→ PROMPT
From first line to last, output the records below exactly.

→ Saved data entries
==================================================

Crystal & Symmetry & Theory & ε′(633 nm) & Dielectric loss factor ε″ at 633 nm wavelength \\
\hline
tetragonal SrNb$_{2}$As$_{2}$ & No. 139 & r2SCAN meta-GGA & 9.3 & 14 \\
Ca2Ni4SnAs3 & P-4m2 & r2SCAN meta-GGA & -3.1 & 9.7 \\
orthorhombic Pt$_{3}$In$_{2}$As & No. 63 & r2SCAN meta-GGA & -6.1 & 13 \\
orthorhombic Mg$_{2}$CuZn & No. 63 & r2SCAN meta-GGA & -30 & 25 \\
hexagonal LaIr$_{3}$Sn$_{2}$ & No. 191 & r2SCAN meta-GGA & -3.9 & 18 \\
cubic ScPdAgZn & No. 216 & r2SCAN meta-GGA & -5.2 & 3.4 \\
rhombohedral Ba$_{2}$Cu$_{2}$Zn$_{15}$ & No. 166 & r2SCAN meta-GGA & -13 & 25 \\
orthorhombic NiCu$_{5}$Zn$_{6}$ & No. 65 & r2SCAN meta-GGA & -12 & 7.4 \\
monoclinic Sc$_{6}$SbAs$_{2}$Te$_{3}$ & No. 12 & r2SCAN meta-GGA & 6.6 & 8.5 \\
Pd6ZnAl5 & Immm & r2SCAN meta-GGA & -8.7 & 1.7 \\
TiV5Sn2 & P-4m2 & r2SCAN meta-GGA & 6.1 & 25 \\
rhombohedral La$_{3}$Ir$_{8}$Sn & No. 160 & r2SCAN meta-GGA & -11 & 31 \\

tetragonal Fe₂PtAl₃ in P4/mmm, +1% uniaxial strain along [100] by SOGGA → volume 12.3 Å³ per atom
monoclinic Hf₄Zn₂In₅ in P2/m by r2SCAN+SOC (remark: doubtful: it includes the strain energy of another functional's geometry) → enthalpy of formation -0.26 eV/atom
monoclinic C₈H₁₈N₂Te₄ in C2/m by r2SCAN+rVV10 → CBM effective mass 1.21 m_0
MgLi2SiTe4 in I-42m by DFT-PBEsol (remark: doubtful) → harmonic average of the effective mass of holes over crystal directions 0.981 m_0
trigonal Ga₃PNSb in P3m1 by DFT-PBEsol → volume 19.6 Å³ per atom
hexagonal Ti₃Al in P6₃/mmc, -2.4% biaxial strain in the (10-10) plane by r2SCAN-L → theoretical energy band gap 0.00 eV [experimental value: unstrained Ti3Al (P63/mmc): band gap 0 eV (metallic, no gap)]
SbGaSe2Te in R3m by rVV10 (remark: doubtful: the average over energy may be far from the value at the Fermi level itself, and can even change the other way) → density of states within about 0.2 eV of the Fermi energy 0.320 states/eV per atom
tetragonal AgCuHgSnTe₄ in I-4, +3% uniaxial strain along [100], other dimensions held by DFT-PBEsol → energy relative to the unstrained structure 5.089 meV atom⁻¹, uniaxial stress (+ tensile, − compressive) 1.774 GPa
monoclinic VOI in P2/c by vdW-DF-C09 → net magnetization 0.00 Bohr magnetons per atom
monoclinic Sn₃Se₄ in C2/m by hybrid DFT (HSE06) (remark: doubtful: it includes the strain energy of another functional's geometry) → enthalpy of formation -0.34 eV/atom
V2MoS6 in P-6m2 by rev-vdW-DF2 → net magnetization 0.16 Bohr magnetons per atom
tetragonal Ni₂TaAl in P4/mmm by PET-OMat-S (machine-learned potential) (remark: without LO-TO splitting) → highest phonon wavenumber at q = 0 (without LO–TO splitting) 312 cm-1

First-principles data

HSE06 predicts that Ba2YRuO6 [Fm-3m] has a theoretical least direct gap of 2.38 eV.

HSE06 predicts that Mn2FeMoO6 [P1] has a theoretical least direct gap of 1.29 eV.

==================================================

→ ANSWER BELOW
Crystal & Symmetry & Theory & ε′(633 nm) & Dielectric loss factor ε″ at 633 nm wavelength \\
\hline
tetragonal SrNb$_{2}$As$_{2}$ & No. 139 & r2SCAN meta-GGA & 9.3 & 14 \\
Ca2Ni4SnAs3 & P-4m2 & r2SCAN meta-GGA & -3.1 & 9.7 \\
orthorhombic Pt$_{3}$In$_{2}$As & No. 63 & r2SCAN meta-GGA & -6.1 & 13 \\
orthorhombic Mg$_{2}$CuZn & No. 63 & r2SCAN meta-GGA & -30 & 25 \\
hexagonal LaIr$_{3}$Sn$_{2}$ & No. 191 & r2SCAN meta-GGA & -3.9 & 18 \\
cubic ScPdAgZn & No. 216 & r2SCAN meta-GGA & -5.2 & 3.4 \\
rhombohedral Ba$_{2}$Cu$_{2}$Zn$_{15}$ & No. 166 & r2SCAN meta-GGA & -13 & 25 \\
orthorhombic NiCu$_{5}$Zn$_{6}$ & No. 65 & r2SCAN meta-GGA & -12 & 7.4 \\
monoclinic Sc$_{6}$SbAs$_{2}$Te$_{3}$ & No. 12 & r2SCAN meta-GGA & 6.6 & 8.5 \\
Pd6ZnAl5 & Immm & r2SCAN meta-GGA & -8.7 & 1.7 \\
TiV5Sn2 & P-4m2 & r2SCAN meta-GGA & 6.1 & 25 \\
rhombohedral La$_{3}$Ir$_{8}$Sn & No. 160 & r2SCAN meta-GGA & -11 & 31 \\

tetragonal Fe₂PtAl₃ in P4/mmm, +1% uniaxial strain along [100] by SOGGA → volume 12.3 Å³ per atom
monoclinic Hf₄Zn₂In₅ in P2/m by r2SCAN+SOC (remark: doubtful: it includes the strain energy of another functional's geometry) → enthalpy of formation -0.26 eV/atom
monoclinic C₈H₁₈N₂Te₄ in C2/m by r2SCAN+rVV10 → CBM effective mass 1.21 m_0
MgLi2SiTe4 in I-42m by DFT-PBEsol (remark: doubtful) → harmonic average of the effective mass of holes over crystal directions 0.981 m_0
trigonal Ga₃PNSb in P3m1 by DFT-PBEsol → volume 19.6 Å³ per atom
hexagonal Ti₃Al in P6₃/mmc, -2.4% biaxial strain in the (10-10) plane by r2SCAN-L → theoretical energy band gap 0.00 eV [experimental value: unstrained Ti3Al (P63/mmc): band gap 0 eV (metallic, no gap)]
SbGaSe2Te in R3m by rVV10 (remark: doubtful: the average over energy may be far from the value at the Fermi level itself, and can even change the other way) → density of states within about 0.2 eV of the Fermi energy 0.320 states/eV per atom
tetragonal AgCuHgSnTe₄ in I-4, +3% uniaxial strain along [100], other dimensions held by DFT-PBEsol → energy relative to the unstrained structure 5.089 meV atom⁻¹, uniaxial stress (+ tensile, − compressive) 1.774 GPa
monoclinic VOI in P2/c by vdW-DF-C09 → net magnetization 0.00 Bohr magnetons per atom
monoclinic Sn₃Se₄ in C2/m by hybrid DFT (HSE06) (remark: doubtful: it includes the strain energy of another functional's geometry) → enthalpy of formation -0.34 eV/atom
V2MoS6 in P-6m2 by rev-vdW-DF2 → net magnetization 0.16 Bohr magnetons per atom
tetragonal Ni₂TaAl in P4/mmm by PET-OMat-S (machine-learned potential) (remark: without LO-TO splitting) → highest phonon wavenumber at q = 0 (without LO–TO splitting) 312 cm-1

First-principles data

HSE06 predicts that Ba2YRuO6 [Fm-3m] has a theoretical least direct gap of 2.38 eV.

HSE06 predicts that Mn2FeMoO6 [P1] has a theoretical least direct gap of 1.29 eV.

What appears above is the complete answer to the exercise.